■ PROBLEM REQUIREMENTS:
Search the material for "compensating" and copy each line in which it is found.

#####

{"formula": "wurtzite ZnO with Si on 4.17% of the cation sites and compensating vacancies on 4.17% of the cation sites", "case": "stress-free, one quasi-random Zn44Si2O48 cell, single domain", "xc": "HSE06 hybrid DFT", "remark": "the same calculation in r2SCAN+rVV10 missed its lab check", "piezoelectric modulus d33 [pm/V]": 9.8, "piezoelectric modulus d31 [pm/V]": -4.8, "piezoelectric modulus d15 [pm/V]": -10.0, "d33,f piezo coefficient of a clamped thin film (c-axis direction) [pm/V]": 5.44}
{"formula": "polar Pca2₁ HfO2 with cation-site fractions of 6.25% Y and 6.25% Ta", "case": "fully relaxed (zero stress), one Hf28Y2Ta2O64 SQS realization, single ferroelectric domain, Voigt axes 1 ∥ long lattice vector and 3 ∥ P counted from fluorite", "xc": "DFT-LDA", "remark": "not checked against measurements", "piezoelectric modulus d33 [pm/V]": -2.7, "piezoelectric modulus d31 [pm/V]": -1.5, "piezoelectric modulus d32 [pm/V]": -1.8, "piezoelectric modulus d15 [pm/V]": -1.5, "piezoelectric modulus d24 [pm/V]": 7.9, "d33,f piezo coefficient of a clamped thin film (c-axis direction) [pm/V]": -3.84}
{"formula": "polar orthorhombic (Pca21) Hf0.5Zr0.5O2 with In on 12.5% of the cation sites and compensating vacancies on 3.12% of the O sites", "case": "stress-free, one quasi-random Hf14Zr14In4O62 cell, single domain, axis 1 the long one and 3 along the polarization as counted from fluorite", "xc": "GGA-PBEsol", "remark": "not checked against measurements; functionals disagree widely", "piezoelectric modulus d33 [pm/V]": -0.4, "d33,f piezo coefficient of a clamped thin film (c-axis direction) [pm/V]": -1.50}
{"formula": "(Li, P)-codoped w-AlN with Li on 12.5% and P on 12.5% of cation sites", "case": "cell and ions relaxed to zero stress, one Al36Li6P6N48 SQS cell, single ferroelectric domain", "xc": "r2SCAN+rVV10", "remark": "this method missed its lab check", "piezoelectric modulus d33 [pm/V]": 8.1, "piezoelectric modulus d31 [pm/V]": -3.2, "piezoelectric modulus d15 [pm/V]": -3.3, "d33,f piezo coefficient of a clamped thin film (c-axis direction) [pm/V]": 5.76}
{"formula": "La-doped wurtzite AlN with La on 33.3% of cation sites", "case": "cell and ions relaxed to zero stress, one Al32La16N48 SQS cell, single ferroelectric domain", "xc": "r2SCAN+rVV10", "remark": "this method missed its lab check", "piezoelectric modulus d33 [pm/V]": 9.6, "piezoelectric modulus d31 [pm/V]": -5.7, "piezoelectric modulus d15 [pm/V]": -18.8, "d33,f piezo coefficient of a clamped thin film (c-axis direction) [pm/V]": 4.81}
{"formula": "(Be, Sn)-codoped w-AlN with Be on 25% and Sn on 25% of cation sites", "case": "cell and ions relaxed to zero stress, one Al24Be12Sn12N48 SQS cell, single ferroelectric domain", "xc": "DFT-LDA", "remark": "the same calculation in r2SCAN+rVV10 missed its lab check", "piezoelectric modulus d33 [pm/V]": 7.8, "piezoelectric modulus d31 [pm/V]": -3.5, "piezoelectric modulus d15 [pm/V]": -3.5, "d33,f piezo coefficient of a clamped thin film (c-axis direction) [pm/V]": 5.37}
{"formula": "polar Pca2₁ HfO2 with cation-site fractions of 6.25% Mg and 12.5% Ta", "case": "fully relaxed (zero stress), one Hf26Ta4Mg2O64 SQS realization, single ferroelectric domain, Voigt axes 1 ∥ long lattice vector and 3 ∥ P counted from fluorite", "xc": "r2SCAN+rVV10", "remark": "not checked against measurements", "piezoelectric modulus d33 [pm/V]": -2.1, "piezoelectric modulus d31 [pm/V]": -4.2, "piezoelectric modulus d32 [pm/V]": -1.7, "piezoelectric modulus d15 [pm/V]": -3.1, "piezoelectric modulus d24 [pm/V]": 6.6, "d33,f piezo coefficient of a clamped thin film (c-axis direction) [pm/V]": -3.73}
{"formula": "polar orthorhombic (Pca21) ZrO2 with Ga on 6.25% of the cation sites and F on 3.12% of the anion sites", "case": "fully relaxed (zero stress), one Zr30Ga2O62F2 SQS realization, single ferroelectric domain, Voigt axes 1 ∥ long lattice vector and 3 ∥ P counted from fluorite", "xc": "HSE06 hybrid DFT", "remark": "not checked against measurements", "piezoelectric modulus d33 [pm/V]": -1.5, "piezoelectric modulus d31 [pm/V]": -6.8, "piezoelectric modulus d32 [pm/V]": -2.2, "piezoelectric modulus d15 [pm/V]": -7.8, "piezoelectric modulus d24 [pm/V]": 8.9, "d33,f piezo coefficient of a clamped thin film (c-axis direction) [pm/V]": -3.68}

#####

■ ANSWER SECTION:
{"formula": "wurtzite ZnO with Si on 4.17% of the cation sites and compensating vacancies on 4.17% of the cation sites", "case": "stress-free, one quasi-random Zn44Si2O48 cell, single domain", "xc": "HSE06 hybrid DFT", "remark": "the same calculation in r2SCAN+rVV10 missed its lab check", "piezoelectric modulus d33 [pm/V]": 9.8, "piezoelectric modulus d31 [pm/V]": -4.8, "piezoelectric modulus d15 [pm/V]": -10.0, "d33,f piezo coefficient of a clamped thin film (c-axis direction) [pm/V]": 5.44}
{"formula": "polar orthorhombic (Pca21) Hf0.5Zr0.5O2 with In on 12.5% of the cation sites and compensating vacancies on 3.12% of the O sites", "case": "stress-free, one quasi-random Hf14Zr14In4O62 cell, single domain, axis 1 the long one and 3 along the polarization as counted from fluorite", "xc": "GGA-PBEsol", "remark": "not checked against measurements; functionals disagree widely", "piezoelectric modulus d33 [pm/V]": -0.4, "d33,f piezo coefficient of a clamped thin film (c-axis direction) [pm/V]": -1.50}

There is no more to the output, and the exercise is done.